Directions for this task:
Once you have read the records below, report how many lines contain the word "Answer", and give nothing besides that number.

Stored items:
+-------+

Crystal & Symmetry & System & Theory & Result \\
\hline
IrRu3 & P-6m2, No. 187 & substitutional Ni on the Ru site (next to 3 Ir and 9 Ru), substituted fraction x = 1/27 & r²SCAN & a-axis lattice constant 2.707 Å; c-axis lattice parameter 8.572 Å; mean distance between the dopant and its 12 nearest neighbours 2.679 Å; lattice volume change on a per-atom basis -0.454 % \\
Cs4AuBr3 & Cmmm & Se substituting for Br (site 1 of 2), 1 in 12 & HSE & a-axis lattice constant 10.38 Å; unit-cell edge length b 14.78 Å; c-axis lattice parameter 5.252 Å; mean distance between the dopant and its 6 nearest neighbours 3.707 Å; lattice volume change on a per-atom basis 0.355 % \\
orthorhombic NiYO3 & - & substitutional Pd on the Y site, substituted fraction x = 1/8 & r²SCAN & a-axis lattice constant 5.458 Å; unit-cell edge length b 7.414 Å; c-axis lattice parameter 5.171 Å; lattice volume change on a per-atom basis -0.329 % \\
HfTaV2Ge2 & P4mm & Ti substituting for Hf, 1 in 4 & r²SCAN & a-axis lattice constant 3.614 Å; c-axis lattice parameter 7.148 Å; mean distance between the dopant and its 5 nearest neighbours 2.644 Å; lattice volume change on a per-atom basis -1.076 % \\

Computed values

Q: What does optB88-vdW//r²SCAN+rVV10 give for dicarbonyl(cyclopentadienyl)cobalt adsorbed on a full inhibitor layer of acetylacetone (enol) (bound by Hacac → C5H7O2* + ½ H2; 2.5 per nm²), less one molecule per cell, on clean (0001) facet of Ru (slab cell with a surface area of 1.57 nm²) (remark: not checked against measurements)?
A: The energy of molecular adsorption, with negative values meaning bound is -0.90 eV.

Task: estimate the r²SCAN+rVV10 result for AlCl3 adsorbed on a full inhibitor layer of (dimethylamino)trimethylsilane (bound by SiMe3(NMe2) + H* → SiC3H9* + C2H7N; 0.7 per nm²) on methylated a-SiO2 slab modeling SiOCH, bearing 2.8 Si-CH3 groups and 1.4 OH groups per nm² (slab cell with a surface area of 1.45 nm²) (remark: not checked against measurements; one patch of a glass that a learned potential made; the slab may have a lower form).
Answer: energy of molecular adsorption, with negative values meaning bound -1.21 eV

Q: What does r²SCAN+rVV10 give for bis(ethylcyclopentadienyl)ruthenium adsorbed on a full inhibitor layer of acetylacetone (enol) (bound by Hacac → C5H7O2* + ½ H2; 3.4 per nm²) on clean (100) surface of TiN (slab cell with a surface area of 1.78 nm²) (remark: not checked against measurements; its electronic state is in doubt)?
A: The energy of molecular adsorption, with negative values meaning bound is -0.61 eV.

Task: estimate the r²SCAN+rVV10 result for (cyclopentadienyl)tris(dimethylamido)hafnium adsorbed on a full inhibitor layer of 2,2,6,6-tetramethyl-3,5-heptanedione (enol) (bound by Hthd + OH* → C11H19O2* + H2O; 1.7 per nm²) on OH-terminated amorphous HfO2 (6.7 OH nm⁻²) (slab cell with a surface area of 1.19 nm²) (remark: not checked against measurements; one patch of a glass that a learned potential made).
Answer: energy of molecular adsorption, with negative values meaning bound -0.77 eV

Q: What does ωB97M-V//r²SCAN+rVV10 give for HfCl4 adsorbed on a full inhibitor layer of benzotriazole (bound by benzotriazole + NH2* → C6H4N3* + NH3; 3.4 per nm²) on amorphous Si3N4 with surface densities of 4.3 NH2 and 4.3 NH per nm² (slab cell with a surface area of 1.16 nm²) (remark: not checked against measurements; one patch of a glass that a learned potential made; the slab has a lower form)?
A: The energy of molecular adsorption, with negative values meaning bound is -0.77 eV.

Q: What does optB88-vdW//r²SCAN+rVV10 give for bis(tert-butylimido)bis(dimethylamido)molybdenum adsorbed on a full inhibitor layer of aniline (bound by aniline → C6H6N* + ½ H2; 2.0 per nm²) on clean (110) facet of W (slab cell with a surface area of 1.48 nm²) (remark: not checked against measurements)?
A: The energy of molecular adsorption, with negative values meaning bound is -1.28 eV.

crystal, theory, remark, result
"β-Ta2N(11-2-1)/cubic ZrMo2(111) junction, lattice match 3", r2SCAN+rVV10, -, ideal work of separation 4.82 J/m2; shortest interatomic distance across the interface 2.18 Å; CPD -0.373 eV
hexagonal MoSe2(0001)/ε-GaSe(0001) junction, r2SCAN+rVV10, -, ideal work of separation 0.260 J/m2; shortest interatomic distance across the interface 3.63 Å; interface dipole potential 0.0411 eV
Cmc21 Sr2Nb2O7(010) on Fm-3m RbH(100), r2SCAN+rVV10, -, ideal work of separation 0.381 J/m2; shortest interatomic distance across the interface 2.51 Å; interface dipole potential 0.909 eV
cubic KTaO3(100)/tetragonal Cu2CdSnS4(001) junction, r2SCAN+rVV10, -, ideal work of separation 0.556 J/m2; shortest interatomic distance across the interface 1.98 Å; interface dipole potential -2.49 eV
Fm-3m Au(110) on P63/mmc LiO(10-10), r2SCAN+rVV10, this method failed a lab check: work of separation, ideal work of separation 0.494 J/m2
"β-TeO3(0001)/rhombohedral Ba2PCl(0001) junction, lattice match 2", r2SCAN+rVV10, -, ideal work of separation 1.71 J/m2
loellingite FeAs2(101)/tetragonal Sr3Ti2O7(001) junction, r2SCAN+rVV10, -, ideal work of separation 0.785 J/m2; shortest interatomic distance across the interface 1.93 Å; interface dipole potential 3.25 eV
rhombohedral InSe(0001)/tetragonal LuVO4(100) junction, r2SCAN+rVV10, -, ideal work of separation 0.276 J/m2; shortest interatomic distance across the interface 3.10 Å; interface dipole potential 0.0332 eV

+-------+

Problem solution:
2